▸ Instructions for the task
In the listing below, locate the line containing "6.702 GPa |" and the line containing "gap 4.345 eV |". Output both of them and every line between, exactly as written, and nothing more.

▸ Supplied records
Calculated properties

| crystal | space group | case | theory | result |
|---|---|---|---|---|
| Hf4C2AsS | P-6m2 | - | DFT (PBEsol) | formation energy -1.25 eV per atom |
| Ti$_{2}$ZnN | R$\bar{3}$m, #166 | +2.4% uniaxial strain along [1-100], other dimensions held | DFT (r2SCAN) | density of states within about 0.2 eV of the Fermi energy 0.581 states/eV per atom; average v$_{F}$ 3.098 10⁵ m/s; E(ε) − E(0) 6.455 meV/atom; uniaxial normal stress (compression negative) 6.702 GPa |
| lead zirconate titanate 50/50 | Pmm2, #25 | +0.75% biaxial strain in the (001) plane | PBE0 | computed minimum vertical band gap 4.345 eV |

* * *

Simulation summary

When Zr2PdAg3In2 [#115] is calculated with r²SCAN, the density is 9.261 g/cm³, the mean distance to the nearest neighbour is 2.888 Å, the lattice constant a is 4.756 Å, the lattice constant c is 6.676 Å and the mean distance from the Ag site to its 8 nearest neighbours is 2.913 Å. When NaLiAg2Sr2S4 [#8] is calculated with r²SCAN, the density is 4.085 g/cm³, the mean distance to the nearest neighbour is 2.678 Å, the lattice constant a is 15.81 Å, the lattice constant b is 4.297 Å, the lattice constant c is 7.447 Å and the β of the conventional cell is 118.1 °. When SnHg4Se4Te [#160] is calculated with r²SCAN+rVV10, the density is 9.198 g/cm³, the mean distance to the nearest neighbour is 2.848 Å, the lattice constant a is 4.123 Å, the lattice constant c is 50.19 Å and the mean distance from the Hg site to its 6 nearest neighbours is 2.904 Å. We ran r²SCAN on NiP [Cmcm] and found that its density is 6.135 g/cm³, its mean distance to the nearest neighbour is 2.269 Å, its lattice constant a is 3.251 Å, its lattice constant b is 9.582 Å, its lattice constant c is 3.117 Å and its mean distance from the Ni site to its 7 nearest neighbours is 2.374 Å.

▸ Answer space
| Ti$_{2}$ZnN | R$\bar{3}$m, #166 | +2.4% uniaxial strain along [1-100], other dimensions held | DFT (r2SCAN) | density of states within about 0.2 eV of the Fermi energy 0.581 states/eV per atom; average v$_{F}$ 3.098 10⁵ m/s; E(ε) − E(0) 6.455 meV/atom; uniaxial normal stress (compression negative) 6.702 GPa |
| lead zirconate titanate 50/50 | Pmm2, #25 | +0.75% biaxial strain in the (001) plane | PBE0 | computed minimum vertical band gap 4.345 eV |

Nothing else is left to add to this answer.